- Task brief -
Once the data has been read, restate all of it exactly.

- Stored entries -
DFT results

V<sub>2</sub>RuIr (space group Amm2, orthorhombic), 193Ir Mössbauer spectroscopy
functional: DFT-r2SCAN
Ir isomer shift relative to Ir metal: 1.55 mm/s

Y2HfIr2In3 (space group Amm2), 193Ir Mössbauer spectrum
functional: DFT-r2SCAN
Ir isomer shift relative to Ir metal: 1.58 mm/s

Hf<sub>2</sub>IrAl<sub>3</sub> (space group P6<sub>3</sub>/mmc, hexagonal), 193Ir Mössbauer spectroscopy
functional: DFT-r2SCAN
Ir isomer shift relative to Ir metal: 0.49 mm/s

monoclinic Ag3IrCl7 (space group Cm), iridium-193 Mössbauer spectra
functional: r2SCAN+rVV10
Ir isomer shift relative to Ir metal: -1.51 mm/s

VIrB<sub>3</sub> (space group Cmcm, orthorhombic), 193Ir Mössbauer spectroscopy
functional: DFT-r2SCAN
Ir isomer shift relative to Ir metal: -0.88 mm/s

PbIr<sub>2</sub>O<sub>6</sub> (space group P-31m, trigonal), 193Ir Mössbauer spectroscopy
functional: DFT-r2SCAN
Ir isomer shift relative to Ir metal: -0.25 mm/s

Y<sub>4</sub>Fe<sub>3</sub>IrSi<sub>4</sub> (space group P-4m2, tetragonal), 193Ir Mössbauer spectroscopy
functional: DFT-r2SCAN
Ir isomer shift relative to Ir metal: 0.72 mm/s

Mg<sub>2</sub>IrGa<sub>6</sub> (space group P-3m1, trigonal), 193Ir Mössbauer spectroscopy
functional: DFT-r2SCAN
Ir isomer shift relative to Ir metal: -0.54 mm/s

Cs<sub>2</sub>NiIrO<sub>6</sub> (space group P-3m1, trigonal), 193Ir Mössbauer spectroscopy
functional: DFT-r2SCAN
Ir isomer shift relative to Ir metal: 1.02 mm/s

Co2Ni2Ir (space group C2/m), 193Ir Mössbauer spectrum
functional: DFT-r2SCAN
Ir isomer shift relative to Ir metal: 0.85 mm/s

TiIrCu (space group Cmcm, orthorhombic), 193Ir Mössbauer spectroscopy
functional: DFT-r2SCAN
Ir isomer shift relative to Ir metal: 1.85 mm/s

Sr<sub>2</sub>RhIrSn<sub>4</sub> (space group Amm2, orthorhombic), 193Ir Mössbauer spectroscopy
functional: DFT-r2SCAN
Ir isomer shift relative to Ir metal: -0.25 mm/s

- Answer to the problem -
DFT results

V<sub>2</sub>RuIr (space group Amm2, orthorhombic), 193Ir Mössbauer spectroscopy
functional: DFT-r2SCAN
Ir isomer shift relative to Ir metal: 1.55 mm/s

Y2HfIr2In3 (space group Amm2), 193Ir Mössbauer spectrum
functional: DFT-r2SCAN
Ir isomer shift relative to Ir metal: 1.58 mm/s

Hf<sub>2</sub>IrAl<sub>3</sub> (space group P6<sub>3</sub>/mmc, hexagonal), 193Ir Mössbauer spectroscopy
functional: DFT-r2SCAN
Ir isomer shift relative to Ir metal: 0.49 mm/s

monoclinic Ag3IrCl7 (space group Cm), iridium-193 Mössbauer spectra
functional: r2SCAN+rVV10
Ir isomer shift relative to Ir metal: -1.51 mm/s

VIrB<sub>3</sub> (space group Cmcm, orthorhombic), 193Ir Mössbauer spectroscopy
functional: DFT-r2SCAN
Ir isomer shift relative to Ir metal: -0.88 mm/s

PbIr<sub>2</sub>O<sub>6</sub> (space group P-31m, trigonal), 193Ir Mössbauer spectroscopy
functional: DFT-r2SCAN
Ir isomer shift relative to Ir metal: -0.25 mm/s

Y<sub>4</sub>Fe<sub>3</sub>IrSi<sub>4</sub> (space group P-4m2, tetragonal), 193Ir Mössbauer spectroscopy
functional: DFT-r2SCAN
Ir isomer shift relative to Ir metal: 0.72 mm/s

Mg<sub>2</sub>IrGa<sub>6</sub> (space group P-3m1, trigonal), 193Ir Mössbauer spectroscopy
functional: DFT-r2SCAN
Ir isomer shift relative to Ir metal: -0.54 mm/s

Cs<sub>2</sub>NiIrO<sub>6</sub> (space group P-3m1, trigonal), 193Ir Mössbauer spectroscopy
functional: DFT-r2SCAN
Ir isomer shift relative to Ir metal: 1.02 mm/s

Co2Ni2Ir (space group C2/m), 193Ir Mössbauer spectrum
functional: DFT-r2SCAN
Ir isomer shift relative to Ir metal: 0.85 mm/s

TiIrCu (space group Cmcm, orthorhombic), 193Ir Mössbauer spectroscopy
functional: DFT-r2SCAN
Ir isomer shift relative to Ir metal: 1.85 mm/s

Sr<sub>2</sub>RhIrSn<sub>4</sub> (space group Amm2, orthorhombic), 193Ir Mössbauer spectroscopy
functional: DFT-r2SCAN
Ir isomer shift relative to Ir metal: -0.25 mm/s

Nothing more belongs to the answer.